Goal of the exercise » Once you find the line that contains "# Predictions of", transcribe it and each line after it through the end of the listing, exactly as written.

Data excerpts »
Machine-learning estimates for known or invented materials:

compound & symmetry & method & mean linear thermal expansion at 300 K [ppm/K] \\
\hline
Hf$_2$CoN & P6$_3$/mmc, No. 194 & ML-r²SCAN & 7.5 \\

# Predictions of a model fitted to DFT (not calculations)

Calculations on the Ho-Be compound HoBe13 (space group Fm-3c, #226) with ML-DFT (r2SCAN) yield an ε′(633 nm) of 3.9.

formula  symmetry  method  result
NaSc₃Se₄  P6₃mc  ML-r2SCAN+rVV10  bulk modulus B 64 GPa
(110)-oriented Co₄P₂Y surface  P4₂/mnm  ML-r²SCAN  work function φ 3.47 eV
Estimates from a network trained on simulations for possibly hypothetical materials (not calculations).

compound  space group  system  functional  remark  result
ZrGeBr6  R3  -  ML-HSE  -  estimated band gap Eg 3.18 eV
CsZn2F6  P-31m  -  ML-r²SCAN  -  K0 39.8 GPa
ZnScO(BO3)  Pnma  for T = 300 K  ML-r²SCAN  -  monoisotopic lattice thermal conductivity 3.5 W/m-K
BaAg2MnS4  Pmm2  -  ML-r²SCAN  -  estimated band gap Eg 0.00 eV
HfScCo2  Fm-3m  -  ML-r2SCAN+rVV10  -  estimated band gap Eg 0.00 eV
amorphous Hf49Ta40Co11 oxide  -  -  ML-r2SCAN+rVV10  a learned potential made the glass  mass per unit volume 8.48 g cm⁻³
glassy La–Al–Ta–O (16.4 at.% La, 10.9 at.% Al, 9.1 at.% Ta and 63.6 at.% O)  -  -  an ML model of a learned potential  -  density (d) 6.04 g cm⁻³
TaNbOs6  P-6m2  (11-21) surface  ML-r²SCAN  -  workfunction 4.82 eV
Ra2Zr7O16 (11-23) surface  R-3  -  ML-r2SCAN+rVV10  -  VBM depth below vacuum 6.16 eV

Task result »
# Predictions of a model fitted to DFT (not calculations)

Calculations on the Ho-Be compound HoBe13 (space group Fm-3c, #226) with ML-DFT (r2SCAN) yield an ε′(633 nm) of 3.9.

formula  symmetry  method  result
NaSc₃Se₄  P6₃mc  ML-r2SCAN+rVV10  bulk modulus B 64 GPa
(110)-oriented Co₄P₂Y surface  P4₂/mnm  ML-r²SCAN  work function φ 3.47 eV
Estimates from a network trained on simulations for possibly hypothetical materials (not calculations).

compound  space group  system  functional  remark  result
ZrGeBr6  R3  -  ML-HSE  -  estimated band gap Eg 3.18 eV
CsZn2F6  P-31m  -  ML-r²SCAN  -  K0 39.8 GPa
ZnScO(BO3)  Pnma  for T = 300 K  ML-r²SCAN  -  monoisotopic lattice thermal conductivity 3.5 W/m-K
BaAg2MnS4  Pmm2  -  ML-r²SCAN  -  estimated band gap Eg 0.00 eV
HfScCo2  Fm-3m  -  ML-r2SCAN+rVV10  -  estimated band gap Eg 0.00 eV
amorphous Hf49Ta40Co11 oxide  -  -  ML-r2SCAN+rVV10  a learned potential made the glass  mass per unit volume 8.48 g cm⁻³
glassy La–Al–Ta–O (16.4 at.% La, 10.9 at.% Al, 9.1 at.% Ta and 63.6 at.% O)  -  -  an ML model of a learned potential  -  density (d) 6.04 g cm⁻³
TaNbOs6  P-6m2  (11-21) surface  ML-r²SCAN  -  workfunction 4.82 eV
Ra2Zr7O16 (11-23) surface  R-3  -  ML-r2SCAN+rVV10  -  VBM depth below vacuum 6.16 eV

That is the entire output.